What the task requires
Print every line below without adding or leaving out a single word.

Entries taken from a collection
Computed values

DFT-PBEsol gives a (0001) surface slab of FeRu3 (thickness ~8 Å, Rh replacing the outermost Fe atoms) (remark: doubtful) a computed Eg of 0.00 eV.
PBE+D3 gives a neutral As-site vacancy in As3Ga4P in P-43m, #215 (32-atom simulation cell) (remark: doubtful) a total spin magnetic moment of the cell of 0.000 μ_B and a largest atomic spin magnetic moment of 0.000 μ_B.
DFT-PBEsol predicts that a N-for-O substitution (6-fold site) in O6Sr2TiZr in I4/m, #87 (with 4.17% nitrogen) has a total spin magnetic moment of the cell of 1 μ_B and a largest atomic spin magnetic moment of 0.450 μ_B.
DFT (LDA) predicts that CdHg2I8Zn in I-42m, #121 has a V/N of 34.4 Å³/atom.
PBE+D3(BJ) gives a freestanding sheet of SSb2Te2 in R3m, #160 (2-layer slab) a mean nearest-neighbor separation of 2.899 Å, a vertical distance between the top and bottom atoms of 16.82 Å and an avg. interlayer spacing of 9.688 Å.
r2SCAN+rVV10 predicts that a N-for-C substitution (site 2 of 6) in Al2C6Ta7Ti in P3m1, #156 (with 16.7% nitrogen) has a N(E) within ~0.4 eV of EF of 0.346 states/eV per atom.
DFT-PBEsol gives a neutral In-site vacancy in InN4Y3 in R-3m, #166 (biaxially strained by +1.2% in the (0001) plane ({111} in cubic notation), cell of 32 atoms) a computed largest eigenvalue gap in the neighborhood of the Fermi level of 1.082 eV and a computed occupied-unoccupied gap of 0.000 eV.
DFT-PBE gives neutral Al on the Cu site in AlCuNi in P3m1, #156 (27 atoms per supercell, pure elements as reference) an E_f of -0.66 eV.
rev-vdW-DF2 predicts that a freestanding sheet of 2H-tungsten disulfide in P6_3/mmc, #194 (4-layer slab) has a mean nearest-neighbor separation of 2.417 Å, a vertical distance between the top and bottom atoms of 21.81 Å and an avg. interlayer spacing of 6.219 Å.
PBE0@PBE predicts that a (0001) surface slab of silica (SiO2) (film thickness ~9 Å) has a computed Eg of 6.27 eV.
DFT-PBEsol predicts that Br2ITl3 (11-20) in P-6m2, #187 (4.5 Å thick film) has a mean nearest-neighbor separation of 3.083 Å, a vertical distance between the film's topmost and bottommost nuclei of 2.241 Å and a minimum nearest-neighbour distance of 3.031 Å.
DFT-PBEsol predicts that MnN2Na2 (11-20) in P-3m1, #164 (5.9 Å thick film) (remark: doubtful) has an E_surf of -0.07 J/m2.
DFT-PBE predicts that a Pb-for-Al substitution in aluminum phosphide (AlP) in I-4m2, #119 (doped with 6.25% lead and biaxially strained by -0.8% in the (001) plane) has a lattice constant a of 3.866 Å, a lattice constant c of 5.642 Å, an average nearest-neighbor distance at the 4-coordinate dopant site of 2.682 Å and a change in average atomic volume of 1.764 %.
DFT-PBE gives zirconium titanate (ZrTiO4) in I4_1/a, #88 a crystallographic density Dx of 5.115 g/cm3, a mean nearest-neighbor separation of 1.905 Å, a lattice constant a of 4.992 Å, a lattice constant c of 10.58 Å, a Zr–neighbour distance averaged over the 4 closest atoms of 2.154 Å and a Ti–neighbour distance averaged over the 4 closest atoms of 1.855 Å. When ZrTiO4 (orthorhombic, Pbcn) is measured, the density is 5.15 g/cm³ (theoretical density from unit cell).
DFT-PBEsol predicts that a neutral N self-interstitial in Ga2InN3 in P3m1, #156 (24-atom simulation cell) has a computed occupied-unoccupied gap of 0.000 eV.
DFT-PBEsol gives a Cd-for-Al substitution (site 1 of 2) in Al2Ga3InN6 in P3m1, #156 (sublattice concentration 1/6) a lattice constant a of 3.234 Å, a lattice constant c of 15.82 Å, an average nearest-neighbor distance at the 4-coordinate dopant site of 2.217 Å and a change in average atomic volume of 2.018 %.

Task response
Computed values

DFT-PBEsol gives a (0001) surface slab of FeRu3 (thickness ~8 Å, Rh replacing the outermost Fe atoms) (remark: doubtful) a computed Eg of 0.00 eV.
PBE+D3 gives a neutral As-site vacancy in As3Ga4P in P-43m, #215 (32-atom simulation cell) (remark: doubtful) a total spin magnetic moment of the cell of 0.000 μ_B and a largest atomic spin magnetic moment of 0.000 μ_B.
DFT-PBEsol predicts that a N-for-O substitution (6-fold site) in O6Sr2TiZr in I4/m, #87 (with 4.17% nitrogen) has a total spin magnetic moment of the cell of 1 μ_B and a largest atomic spin magnetic moment of 0.450 μ_B.
DFT (LDA) predicts that CdHg2I8Zn in I-42m, #121 has a V/N of 34.4 Å³/atom.
PBE+D3(BJ) gives a freestanding sheet of SSb2Te2 in R3m, #160 (2-layer slab) a mean nearest-neighbor separation of 2.899 Å, a vertical distance between the top and bottom atoms of 16.82 Å and an avg. interlayer spacing of 9.688 Å.
r2SCAN+rVV10 predicts that a N-for-C substitution (site 2 of 6) in Al2C6Ta7Ti in P3m1, #156 (with 16.7% nitrogen) has a N(E) within ~0.4 eV of EF of 0.346 states/eV per atom.
DFT-PBEsol gives a neutral In-site vacancy in InN4Y3 in R-3m, #166 (biaxially strained by +1.2% in the (0001) plane ({111} in cubic notation), cell of 32 atoms) a computed largest eigenvalue gap in the neighborhood of the Fermi level of 1.082 eV and a computed occupied-unoccupied gap of 0.000 eV.
DFT-PBE gives neutral Al on the Cu site in AlCuNi in P3m1, #156 (27 atoms per supercell, pure elements as reference) an E_f of -0.66 eV.
rev-vdW-DF2 predicts that a freestanding sheet of 2H-tungsten disulfide in P6_3/mmc, #194 (4-layer slab) has a mean nearest-neighbor separation of 2.417 Å, a vertical distance between the top and bottom atoms of 21.81 Å and an avg. interlayer spacing of 6.219 Å.
PBE0@PBE predicts that a (0001) surface slab of silica (SiO2) (film thickness ~9 Å) has a computed Eg of 6.27 eV.
DFT-PBEsol predicts that Br2ITl3 (11-20) in P-6m2, #187 (4.5 Å thick film) has a mean nearest-neighbor separation of 3.083 Å, a vertical distance between the film's topmost and bottommost nuclei of 2.241 Å and a minimum nearest-neighbour distance of 3.031 Å.
DFT-PBEsol predicts that MnN2Na2 (11-20) in P-3m1, #164 (5.9 Å thick film) (remark: doubtful) has an E_surf of -0.07 J/m2.
DFT-PBE predicts that a Pb-for-Al substitution in aluminum phosphide (AlP) in I-4m2, #119 (doped with 6.25% lead and biaxially strained by -0.8% in the (001) plane) has a lattice constant a of 3.866 Å, a lattice constant c of 5.642 Å, an average nearest-neighbor distance at the 4-coordinate dopant site of 2.682 Å and a change in average atomic volume of 1.764 %.
DFT-PBE gives zirconium titanate (ZrTiO4) in I4_1/a, #88 a crystallographic density Dx of 5.115 g/cm3, a mean nearest-neighbor separation of 1.905 Å, a lattice constant a of 4.992 Å, a lattice constant c of 10.58 Å, a Zr–neighbour distance averaged over the 4 closest atoms of 2.154 Å and a Ti–neighbour distance averaged over the 4 closest atoms of 1.855 Å. When ZrTiO4 (orthorhombic, Pbcn) is measured, the density is 5.15 g/cm³ (theoretical density from unit cell).
DFT-PBEsol predicts that a neutral N self-interstitial in Ga2InN3 in P3m1, #156 (24-atom simulation cell) has a computed occupied-unoccupied gap of 0.000 eV.
DFT-PBEsol gives a Cd-for-Al substitution (site 1 of 2) in Al2Ga3InN6 in P3m1, #156 (sublattice concentration 1/6) a lattice constant a of 3.234 Å, a lattice constant c of 15.82 Å, an average nearest-neighbor distance at the 4-coordinate dopant site of 2.217 Å and a change in average atomic volume of 2.018 %.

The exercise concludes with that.